**PROBLEM DETAILS:**
Only the lines from the top of the following listing through the line with "[GGA-PBEsol] Ti5Fe (space" belong in your answer, exactly as written.

——

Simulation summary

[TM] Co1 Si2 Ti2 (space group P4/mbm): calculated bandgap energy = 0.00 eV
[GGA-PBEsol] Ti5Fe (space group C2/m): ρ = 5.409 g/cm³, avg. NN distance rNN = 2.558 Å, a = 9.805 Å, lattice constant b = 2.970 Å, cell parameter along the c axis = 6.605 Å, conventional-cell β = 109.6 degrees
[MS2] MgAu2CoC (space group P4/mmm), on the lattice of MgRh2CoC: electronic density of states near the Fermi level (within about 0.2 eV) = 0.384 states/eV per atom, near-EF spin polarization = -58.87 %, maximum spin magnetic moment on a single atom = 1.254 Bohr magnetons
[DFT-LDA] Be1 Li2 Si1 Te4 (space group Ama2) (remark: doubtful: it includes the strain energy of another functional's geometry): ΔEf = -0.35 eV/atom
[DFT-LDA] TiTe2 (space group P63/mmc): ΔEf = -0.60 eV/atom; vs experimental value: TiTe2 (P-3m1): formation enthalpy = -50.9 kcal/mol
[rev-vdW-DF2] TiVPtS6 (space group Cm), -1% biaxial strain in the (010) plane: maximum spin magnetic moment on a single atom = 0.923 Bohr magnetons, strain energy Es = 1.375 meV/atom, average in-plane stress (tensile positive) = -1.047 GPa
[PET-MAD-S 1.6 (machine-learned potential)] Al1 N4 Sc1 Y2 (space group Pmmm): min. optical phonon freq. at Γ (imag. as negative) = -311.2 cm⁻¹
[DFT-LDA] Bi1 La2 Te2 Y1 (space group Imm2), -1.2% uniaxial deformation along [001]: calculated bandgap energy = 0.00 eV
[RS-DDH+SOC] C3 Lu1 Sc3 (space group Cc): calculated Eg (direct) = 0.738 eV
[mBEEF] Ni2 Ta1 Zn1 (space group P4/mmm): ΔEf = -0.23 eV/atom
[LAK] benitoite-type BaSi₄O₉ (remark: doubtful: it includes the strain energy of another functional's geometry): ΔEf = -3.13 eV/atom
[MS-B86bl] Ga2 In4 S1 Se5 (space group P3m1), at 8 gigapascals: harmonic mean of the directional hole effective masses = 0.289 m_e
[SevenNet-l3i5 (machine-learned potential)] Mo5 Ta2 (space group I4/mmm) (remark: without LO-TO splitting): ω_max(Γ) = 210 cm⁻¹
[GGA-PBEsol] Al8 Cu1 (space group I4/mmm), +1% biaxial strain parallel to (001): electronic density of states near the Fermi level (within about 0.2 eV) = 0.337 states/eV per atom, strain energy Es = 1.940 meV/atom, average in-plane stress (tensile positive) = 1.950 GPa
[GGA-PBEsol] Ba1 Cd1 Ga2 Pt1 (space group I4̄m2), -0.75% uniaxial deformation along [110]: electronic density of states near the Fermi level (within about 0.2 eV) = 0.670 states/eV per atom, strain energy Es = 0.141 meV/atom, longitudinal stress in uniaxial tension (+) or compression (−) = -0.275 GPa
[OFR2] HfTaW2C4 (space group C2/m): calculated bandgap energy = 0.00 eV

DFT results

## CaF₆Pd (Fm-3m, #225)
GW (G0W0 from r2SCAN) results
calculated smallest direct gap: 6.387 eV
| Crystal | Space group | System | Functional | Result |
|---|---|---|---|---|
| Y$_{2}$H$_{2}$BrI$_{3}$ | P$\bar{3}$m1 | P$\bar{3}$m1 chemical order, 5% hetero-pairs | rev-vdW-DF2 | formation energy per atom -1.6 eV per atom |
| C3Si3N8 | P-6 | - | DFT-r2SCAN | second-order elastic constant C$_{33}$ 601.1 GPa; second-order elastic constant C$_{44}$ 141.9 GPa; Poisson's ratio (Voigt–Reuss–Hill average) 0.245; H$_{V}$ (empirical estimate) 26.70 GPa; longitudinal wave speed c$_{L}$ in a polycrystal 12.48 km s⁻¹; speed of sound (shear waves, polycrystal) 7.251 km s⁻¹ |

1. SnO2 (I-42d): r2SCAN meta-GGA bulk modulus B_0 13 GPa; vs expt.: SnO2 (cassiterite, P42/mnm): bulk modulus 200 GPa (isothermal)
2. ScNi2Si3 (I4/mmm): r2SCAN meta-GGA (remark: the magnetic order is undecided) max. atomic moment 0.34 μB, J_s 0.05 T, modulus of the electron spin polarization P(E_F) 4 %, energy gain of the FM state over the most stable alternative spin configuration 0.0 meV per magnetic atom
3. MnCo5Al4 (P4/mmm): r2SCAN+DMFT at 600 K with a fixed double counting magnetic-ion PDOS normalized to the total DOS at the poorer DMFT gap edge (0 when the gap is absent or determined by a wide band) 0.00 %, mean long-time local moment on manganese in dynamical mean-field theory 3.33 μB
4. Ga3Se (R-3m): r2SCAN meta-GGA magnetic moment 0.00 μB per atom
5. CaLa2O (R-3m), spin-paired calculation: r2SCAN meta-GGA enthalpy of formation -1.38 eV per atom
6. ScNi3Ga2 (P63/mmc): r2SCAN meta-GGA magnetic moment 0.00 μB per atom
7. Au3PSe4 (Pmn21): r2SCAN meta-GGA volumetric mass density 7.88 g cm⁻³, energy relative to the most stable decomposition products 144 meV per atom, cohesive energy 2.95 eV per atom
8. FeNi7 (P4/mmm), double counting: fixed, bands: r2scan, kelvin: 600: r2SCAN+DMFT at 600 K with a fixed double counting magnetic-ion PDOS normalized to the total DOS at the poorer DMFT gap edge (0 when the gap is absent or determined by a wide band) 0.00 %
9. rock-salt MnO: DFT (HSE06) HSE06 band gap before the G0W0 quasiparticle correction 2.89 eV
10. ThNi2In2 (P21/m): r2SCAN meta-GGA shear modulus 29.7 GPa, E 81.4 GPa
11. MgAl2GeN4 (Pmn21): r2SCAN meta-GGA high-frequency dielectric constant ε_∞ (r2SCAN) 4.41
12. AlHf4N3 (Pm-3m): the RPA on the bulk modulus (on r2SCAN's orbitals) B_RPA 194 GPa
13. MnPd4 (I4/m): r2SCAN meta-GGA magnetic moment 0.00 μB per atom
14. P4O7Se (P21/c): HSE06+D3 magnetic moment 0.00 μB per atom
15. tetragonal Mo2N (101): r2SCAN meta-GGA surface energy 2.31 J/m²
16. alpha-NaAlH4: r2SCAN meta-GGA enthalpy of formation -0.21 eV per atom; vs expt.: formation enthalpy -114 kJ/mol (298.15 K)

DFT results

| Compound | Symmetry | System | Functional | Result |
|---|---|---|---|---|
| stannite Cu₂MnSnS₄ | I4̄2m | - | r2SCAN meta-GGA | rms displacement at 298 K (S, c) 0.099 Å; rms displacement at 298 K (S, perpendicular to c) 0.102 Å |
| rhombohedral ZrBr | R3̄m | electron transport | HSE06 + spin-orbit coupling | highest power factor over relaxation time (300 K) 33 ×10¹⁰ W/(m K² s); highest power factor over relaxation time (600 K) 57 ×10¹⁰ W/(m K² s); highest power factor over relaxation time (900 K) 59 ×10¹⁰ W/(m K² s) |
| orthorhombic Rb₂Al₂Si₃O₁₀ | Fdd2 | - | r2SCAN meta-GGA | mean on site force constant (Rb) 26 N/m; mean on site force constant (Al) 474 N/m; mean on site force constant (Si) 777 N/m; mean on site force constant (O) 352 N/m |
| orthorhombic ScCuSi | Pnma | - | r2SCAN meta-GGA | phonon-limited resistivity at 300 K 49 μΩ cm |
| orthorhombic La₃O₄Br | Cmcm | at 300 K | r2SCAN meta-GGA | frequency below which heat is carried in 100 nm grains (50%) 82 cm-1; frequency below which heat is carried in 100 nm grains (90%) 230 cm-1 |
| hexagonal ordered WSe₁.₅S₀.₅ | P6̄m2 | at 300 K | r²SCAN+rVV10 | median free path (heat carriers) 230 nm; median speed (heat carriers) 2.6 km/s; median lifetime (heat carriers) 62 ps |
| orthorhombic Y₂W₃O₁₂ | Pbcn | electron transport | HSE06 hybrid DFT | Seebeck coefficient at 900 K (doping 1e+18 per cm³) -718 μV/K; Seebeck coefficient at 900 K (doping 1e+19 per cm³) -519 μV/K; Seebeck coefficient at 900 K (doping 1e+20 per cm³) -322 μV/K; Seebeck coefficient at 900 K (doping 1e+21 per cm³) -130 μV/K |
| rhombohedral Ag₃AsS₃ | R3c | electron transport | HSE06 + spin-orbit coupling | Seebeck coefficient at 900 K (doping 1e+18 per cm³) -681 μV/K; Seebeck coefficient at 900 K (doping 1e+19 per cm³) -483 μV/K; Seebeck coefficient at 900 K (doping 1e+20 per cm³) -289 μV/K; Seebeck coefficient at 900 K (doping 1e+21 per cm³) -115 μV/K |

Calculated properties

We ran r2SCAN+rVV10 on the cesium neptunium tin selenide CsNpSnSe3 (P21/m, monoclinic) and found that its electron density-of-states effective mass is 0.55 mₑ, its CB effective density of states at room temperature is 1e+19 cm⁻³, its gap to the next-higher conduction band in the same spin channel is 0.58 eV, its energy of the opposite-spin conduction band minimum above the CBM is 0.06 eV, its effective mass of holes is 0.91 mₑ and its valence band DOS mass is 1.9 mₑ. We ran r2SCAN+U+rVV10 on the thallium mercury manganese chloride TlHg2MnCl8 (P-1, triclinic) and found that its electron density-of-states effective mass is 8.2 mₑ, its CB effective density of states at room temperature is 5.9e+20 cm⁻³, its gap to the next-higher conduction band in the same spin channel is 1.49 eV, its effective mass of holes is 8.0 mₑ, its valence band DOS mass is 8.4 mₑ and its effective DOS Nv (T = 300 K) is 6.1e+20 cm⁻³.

——

**SOLUTION:**
Simulation summary

[TM] Co1 Si2 Ti2 (space group P4/mbm): calculated bandgap energy = 0.00 eV
[GGA-PBEsol] Ti5Fe (space group C2/m): ρ = 5.409 g/cm³, avg. NN distance rNN = 2.558 Å, a = 9.805 Å, lattice constant b = 2.970 Å, cell parameter along the c axis = 6.605 Å, conventional-cell β = 109.6 degrees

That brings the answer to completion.